> EXERCISE INSTRUCTIONS: Repeat exactly the lines from the first line of the records through the line containing "- non-crystalline In–Ga–Zn oxide with [In]:[Ga]:[Zn] = 5:1:6, O", and nothing more.
[DATA FOR ANALYSIS — start]
Simulation summary

- amorphous InGaZnO4, O atom (bonded to 1 In, 1 Ga and 2 Zn; to 1 In, 1 Ga and 1 Zn without the defect; 2.59 Å from the defect) at an O vacancy holding two H (charge 0; as two H on metals; the missing O was bonded to 2 Ga and 1 Zn; nearest metals Ga at 1.9 Å, Zn at 2.1 Å, Ga at 2.5 Å, Ga at 3.1 Å and Zn at 3.4 Å): r2SCAN (remark: such values missed their lab check; a learned potential made the glass) oxygen-17 quadrupolar coupling C_Q 3.80 MHz, asymmetry parameter of the nuclear quadrupole interaction 0.10
- non-crystalline In–Ga–Zn oxide with [In]:[Ga]:[Zn] = 5:1:6, O atom (bonded to 1 In, 1 Ga and 1 Zn; 2.96 Å from the defect) at an O vacancy holding one H (charge +1; as H on metal; the missing O was bonded to 1 In, 1 Ga and 1 Zn; nearest metals Ga at 1.8 Å, In at 2.0 Å, Zn at 2.8 Å, In at 3.4 Å and Zn at 3.7 Å): HSE06 on r2SCAN geometries (remark: such values missed their lab check; a learned potential made the glass) oxygen-17 quadrupolar coupling C_Q 4.12 MHz
- amorphous oxide of In and Ga in the atomic ratio 3:1, O atom (bonded to 3 In and 1 Ga at 1.91 to 2.29 Å), sample 2, generated by quenching, no defect introduced: r2SCAN (remark: such values missed their lab check; a learned potential made the glass) oxygen-17 quadrupolar coupling C_Q -2.44 MHz, asymmetry parameter of the nuclear quadrupole interaction 0.55
- amorphous oxide of In and Ga in the atomic ratio 1:2, O atom (bonded to 1 In and 2 Ga; 3.18 Å from the defect) at an O vacancy (charge 0; the missing O was bonded to 1 In and 2 Ga; nearest metals Ga at 1.6 Å, Ga at 1.8 Å, In at 2.2 Å, Ga at 3.2 Å and Ga at 3.5 Å): HSE06 on r2SCAN geometries (remark: such values missed their lab check; a learned potential made the glass) oxygen-17 quadrupolar coupling C_Q 6.53 MHz
- non-crystalline In–Ga–Zn oxide with [In]:[Ga]:[Zn] = 2:1:1, O atom (bonded to 2 In, 1 Ga and 1 Zn; 3.41 Å from the defect) at an O vacancy (charge 0; the missing O was bonded to 1 In, 1 Ga and 2 Zn; nearest metals In at 1.5 Å, Ga at 1.8 Å, Zn at 1.8 Å, Zn at 2.8 Å and Ga at 3.7 Å): LAK on r2SCAN geometries (remark: such values missed their lab check; a learned potential made the glass) oxygen-17 quadrupolar coupling C_Q -2.58 MHz
- amorphous In-Zn oxide (In:Zn = 1:5), O atom (bonded to 1 In and 3 Zn at 1.92 to 2.11 Å), defect-free, quenched sample 1: r2SCAN (remark: such values missed their lab check; a learned potential made the glass) oxygen-17 quadrupolar coupling C_Q -1.95 MHz, asymmetry parameter of the nuclear quadrupole interaction 0.74
- non-crystalline In–Ga–Zn oxide with [In]:[Ga]:[Zn] = 2:3:1, O atom (bonded to 2 In and 2 Ga at 1.85 to 2.31 Å), sample 1, generated by quenching, no defect introduced: r2SCAN (remark: such values missed their lab check; a learned potential made the glass) oxygen-17 quadrupolar coupling C_Q -2.40 MHz, asymmetry parameter of the nuclear quadrupole interaction 0.30
- amorphous oxide of In and Zn in the atomic ratio 1:3, O atom (bonded to 2 In and 2 Zn; 2.45 Å from the defect) at an O vacancy holding one H (charge -1; as H on metal; the missing O was bonded to 1 In and 3 Zn; nearest metals In at 1.4 Å, Zn at 1.8 Å, Zn at 2.1 Å, Zn at 2.7 Å and Zn at 3.3 Å): HSE06 on r2SCAN geometries (remark: such values missed their lab check; a learned potential made the glass; it may ionize in a larger cell; metals trap two of the electrons, and in HSE06 such forms are almost never as stable as charge +1; the sign means little, as η is near 1) oxygen-17 quadrupolar coupling C_Q -1.67 MHz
[DATA FOR ANALYSIS — finish]
> YOUR RESPONSE:
Simulation summary

- amorphous InGaZnO4, O atom (bonded to 1 In, 1 Ga and 2 Zn; to 1 In, 1 Ga and 1 Zn without the defect; 2.59 Å from the defect) at an O vacancy holding two H (charge 0; as two H on metals; the missing O was bonded to 2 Ga and 1 Zn; nearest metals Ga at 1.9 Å, Zn at 2.1 Å, Ga at 2.5 Å, Ga at 3.1 Å and Zn at 3.4 Å): r2SCAN (remark: such values missed their lab check; a learned potential made the glass) oxygen-17 quadrupolar coupling C_Q 3.80 MHz, asymmetry parameter of the nuclear quadrupole interaction 0.10
- non-crystalline In–Ga–Zn oxide with [In]:[Ga]:[Zn] = 5:1:6, O atom (bonded to 1 In, 1 Ga and 1 Zn; 2.96 Å from the defect) at an O vacancy holding one H (charge +1; as H on metal; the missing O was bonded to 1 In, 1 Ga and 1 Zn; nearest metals Ga at 1.8 Å, In at 2.0 Å, Zn at 2.8 Å, In at 3.4 Å and Zn at 3.7 Å): HSE06 on r2SCAN geometries (remark: such values missed their lab check; a learned potential made the glass) oxygen-17 quadrupolar coupling C_Q 4.12 MHz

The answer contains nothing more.